(Work task):
From the line that contains "In 4.416 26.044 11.109" through the line that contains "O 0.536 1.89 17.61", output every line of the listing below exactly and leave out all the rest.

(Data provided):

+---+

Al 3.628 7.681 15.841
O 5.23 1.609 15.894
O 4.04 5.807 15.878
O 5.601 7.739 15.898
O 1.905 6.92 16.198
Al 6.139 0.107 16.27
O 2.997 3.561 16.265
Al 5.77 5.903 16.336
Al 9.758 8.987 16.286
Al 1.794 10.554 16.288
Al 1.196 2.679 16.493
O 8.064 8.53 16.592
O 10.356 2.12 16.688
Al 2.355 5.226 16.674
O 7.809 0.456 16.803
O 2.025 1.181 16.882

+---+

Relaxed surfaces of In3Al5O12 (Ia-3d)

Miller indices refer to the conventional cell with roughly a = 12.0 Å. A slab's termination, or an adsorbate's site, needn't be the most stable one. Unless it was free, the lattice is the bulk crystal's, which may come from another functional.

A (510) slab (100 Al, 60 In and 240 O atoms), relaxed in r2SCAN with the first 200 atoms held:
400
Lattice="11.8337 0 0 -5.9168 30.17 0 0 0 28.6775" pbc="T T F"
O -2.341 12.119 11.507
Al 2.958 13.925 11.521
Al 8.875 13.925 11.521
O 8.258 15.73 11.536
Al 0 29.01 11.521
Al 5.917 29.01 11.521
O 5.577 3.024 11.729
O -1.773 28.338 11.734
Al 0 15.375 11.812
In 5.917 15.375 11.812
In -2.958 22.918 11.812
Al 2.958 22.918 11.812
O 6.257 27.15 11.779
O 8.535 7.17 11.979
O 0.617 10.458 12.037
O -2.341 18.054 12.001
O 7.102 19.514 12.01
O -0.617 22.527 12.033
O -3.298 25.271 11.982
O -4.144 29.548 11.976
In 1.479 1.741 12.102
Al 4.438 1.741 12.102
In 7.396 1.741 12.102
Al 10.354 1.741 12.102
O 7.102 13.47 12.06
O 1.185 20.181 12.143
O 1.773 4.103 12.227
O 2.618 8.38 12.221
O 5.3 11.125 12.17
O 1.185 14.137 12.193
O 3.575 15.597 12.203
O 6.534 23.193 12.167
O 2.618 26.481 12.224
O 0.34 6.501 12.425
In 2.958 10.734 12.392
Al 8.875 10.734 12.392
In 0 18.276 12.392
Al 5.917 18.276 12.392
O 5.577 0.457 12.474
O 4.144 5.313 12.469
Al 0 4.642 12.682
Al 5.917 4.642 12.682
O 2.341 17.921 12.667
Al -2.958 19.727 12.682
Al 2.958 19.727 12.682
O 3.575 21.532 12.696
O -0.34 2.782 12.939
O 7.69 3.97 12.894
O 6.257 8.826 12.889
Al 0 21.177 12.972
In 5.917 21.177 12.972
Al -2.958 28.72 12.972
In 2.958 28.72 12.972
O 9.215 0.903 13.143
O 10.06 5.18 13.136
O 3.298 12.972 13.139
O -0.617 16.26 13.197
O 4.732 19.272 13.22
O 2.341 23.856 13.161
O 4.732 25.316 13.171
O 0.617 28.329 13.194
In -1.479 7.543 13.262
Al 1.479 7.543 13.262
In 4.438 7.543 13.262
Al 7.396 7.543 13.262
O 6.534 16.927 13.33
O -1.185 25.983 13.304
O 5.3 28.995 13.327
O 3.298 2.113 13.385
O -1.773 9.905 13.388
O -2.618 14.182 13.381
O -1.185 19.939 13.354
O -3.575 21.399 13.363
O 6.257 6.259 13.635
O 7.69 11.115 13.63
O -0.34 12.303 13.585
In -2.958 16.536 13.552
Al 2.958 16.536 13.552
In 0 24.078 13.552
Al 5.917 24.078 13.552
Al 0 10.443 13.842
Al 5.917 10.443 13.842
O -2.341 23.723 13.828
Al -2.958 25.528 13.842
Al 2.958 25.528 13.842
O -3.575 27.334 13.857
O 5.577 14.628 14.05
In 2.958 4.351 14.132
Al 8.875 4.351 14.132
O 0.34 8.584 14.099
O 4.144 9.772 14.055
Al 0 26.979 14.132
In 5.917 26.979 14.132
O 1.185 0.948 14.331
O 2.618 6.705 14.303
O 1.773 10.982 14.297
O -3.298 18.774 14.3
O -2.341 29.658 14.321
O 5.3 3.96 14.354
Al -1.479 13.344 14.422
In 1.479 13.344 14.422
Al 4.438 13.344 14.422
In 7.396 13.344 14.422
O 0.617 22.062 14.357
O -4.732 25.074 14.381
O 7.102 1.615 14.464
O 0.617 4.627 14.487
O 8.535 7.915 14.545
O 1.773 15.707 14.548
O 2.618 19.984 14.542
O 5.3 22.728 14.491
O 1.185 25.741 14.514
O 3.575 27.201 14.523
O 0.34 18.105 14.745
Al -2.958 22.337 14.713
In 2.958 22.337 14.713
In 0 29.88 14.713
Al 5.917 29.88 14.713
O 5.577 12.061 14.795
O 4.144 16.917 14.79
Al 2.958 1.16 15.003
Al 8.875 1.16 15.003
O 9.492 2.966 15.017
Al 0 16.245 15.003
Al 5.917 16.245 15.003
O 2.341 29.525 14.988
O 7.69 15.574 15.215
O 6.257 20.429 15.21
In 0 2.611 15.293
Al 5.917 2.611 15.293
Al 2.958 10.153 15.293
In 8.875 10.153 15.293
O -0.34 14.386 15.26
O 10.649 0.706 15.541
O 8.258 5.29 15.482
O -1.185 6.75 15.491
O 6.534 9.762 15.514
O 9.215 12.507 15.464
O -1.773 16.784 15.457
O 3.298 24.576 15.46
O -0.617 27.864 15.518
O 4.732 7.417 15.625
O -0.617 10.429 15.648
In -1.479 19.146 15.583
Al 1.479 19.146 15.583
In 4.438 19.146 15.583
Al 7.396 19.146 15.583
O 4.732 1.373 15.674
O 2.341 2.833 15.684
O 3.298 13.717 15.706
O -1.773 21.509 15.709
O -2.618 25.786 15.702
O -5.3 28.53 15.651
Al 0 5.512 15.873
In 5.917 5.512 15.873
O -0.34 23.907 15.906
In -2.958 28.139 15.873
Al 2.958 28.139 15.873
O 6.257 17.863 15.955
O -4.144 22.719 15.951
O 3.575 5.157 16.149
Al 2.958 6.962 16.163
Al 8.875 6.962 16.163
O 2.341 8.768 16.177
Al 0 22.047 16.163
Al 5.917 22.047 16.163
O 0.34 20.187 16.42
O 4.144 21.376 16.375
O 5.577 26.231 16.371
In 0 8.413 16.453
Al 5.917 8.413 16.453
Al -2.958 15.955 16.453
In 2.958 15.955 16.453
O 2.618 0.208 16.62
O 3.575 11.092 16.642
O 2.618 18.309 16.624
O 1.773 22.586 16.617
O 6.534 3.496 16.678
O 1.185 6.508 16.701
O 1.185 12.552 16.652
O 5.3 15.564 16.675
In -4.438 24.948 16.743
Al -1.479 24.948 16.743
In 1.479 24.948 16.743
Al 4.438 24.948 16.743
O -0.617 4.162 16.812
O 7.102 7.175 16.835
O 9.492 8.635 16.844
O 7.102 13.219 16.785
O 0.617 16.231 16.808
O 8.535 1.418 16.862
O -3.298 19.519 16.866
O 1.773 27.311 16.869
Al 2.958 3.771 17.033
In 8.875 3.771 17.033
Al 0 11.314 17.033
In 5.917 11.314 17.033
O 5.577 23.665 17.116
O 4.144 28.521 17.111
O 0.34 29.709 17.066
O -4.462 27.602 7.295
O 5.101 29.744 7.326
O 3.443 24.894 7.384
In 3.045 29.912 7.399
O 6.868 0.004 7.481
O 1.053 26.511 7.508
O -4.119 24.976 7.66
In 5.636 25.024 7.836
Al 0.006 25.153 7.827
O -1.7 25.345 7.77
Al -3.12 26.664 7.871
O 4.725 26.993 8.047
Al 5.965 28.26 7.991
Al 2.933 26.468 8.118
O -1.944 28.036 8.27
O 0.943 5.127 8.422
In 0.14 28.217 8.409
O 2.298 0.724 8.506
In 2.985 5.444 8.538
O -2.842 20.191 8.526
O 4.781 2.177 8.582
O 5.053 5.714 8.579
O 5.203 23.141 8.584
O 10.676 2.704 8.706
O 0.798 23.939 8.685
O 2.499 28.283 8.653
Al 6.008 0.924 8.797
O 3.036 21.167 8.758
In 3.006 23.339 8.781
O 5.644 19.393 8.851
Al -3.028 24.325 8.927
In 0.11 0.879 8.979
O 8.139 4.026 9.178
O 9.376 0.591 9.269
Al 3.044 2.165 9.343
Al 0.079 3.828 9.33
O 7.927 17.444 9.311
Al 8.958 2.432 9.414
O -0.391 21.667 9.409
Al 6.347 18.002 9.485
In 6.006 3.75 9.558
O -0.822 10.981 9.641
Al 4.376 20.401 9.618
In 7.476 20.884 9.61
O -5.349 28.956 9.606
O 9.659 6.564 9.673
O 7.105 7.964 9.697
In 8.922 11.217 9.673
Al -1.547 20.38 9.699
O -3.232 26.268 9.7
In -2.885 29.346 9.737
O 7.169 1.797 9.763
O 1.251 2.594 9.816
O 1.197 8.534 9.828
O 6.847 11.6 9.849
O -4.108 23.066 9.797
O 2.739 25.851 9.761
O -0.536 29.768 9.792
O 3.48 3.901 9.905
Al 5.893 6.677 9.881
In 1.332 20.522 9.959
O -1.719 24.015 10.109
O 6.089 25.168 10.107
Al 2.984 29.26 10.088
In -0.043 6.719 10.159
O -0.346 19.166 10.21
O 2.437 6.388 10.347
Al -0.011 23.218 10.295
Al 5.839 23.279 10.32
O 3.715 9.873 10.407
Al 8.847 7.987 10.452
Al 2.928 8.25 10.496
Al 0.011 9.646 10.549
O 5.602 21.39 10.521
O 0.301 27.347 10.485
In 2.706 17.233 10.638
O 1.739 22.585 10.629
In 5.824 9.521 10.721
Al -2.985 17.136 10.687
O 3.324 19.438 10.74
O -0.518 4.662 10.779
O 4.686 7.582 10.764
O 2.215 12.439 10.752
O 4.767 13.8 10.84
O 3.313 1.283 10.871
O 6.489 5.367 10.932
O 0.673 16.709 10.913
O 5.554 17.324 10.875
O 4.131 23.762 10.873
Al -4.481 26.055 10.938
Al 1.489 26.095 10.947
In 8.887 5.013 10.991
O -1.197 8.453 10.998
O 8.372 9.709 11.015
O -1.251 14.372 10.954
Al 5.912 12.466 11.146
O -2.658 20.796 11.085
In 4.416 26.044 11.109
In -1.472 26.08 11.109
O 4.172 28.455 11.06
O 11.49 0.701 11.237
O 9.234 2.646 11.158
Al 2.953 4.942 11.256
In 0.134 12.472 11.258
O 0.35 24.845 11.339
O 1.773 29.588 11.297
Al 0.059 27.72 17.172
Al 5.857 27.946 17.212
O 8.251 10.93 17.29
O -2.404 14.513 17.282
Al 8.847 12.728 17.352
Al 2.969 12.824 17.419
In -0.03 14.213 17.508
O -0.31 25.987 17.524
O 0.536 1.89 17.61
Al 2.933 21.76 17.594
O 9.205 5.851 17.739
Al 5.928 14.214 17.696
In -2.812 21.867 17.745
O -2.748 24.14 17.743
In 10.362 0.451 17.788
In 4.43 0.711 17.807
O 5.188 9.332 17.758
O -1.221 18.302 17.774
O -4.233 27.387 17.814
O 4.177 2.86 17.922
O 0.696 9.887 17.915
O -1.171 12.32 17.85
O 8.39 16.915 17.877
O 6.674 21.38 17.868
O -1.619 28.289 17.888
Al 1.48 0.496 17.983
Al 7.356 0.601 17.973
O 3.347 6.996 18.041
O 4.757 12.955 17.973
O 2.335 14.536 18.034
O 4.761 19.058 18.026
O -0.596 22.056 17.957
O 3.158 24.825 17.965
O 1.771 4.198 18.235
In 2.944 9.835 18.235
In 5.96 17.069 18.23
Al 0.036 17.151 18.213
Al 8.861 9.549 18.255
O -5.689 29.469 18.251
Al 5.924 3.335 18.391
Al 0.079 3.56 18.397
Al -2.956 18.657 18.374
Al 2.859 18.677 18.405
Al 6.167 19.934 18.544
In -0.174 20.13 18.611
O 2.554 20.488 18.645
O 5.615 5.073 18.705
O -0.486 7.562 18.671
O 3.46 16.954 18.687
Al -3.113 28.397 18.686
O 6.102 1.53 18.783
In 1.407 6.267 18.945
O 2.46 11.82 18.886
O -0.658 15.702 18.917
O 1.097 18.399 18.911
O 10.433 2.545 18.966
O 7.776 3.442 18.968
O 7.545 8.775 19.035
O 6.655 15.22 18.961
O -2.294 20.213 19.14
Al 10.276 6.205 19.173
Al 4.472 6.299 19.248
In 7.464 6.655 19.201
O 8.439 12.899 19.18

+---+

(Answer space):
In 4.416 26.044 11.109
In -1.472 26.08 11.109
O 4.172 28.455 11.06
O 11.49 0.701 11.237
O 9.234 2.646 11.158
Al 2.953 4.942 11.256
In 0.134 12.472 11.258
O 0.35 24.845 11.339
O 1.773 29.588 11.297
Al 0.059 27.72 17.172
Al 5.857 27.946 17.212
O 8.251 10.93 17.29
O -2.404 14.513 17.282
Al 8.847 12.728 17.352
Al 2.969 12.824 17.419
In -0.03 14.213 17.508
O -0.31 25.987 17.524
O 0.536 1.89 17.61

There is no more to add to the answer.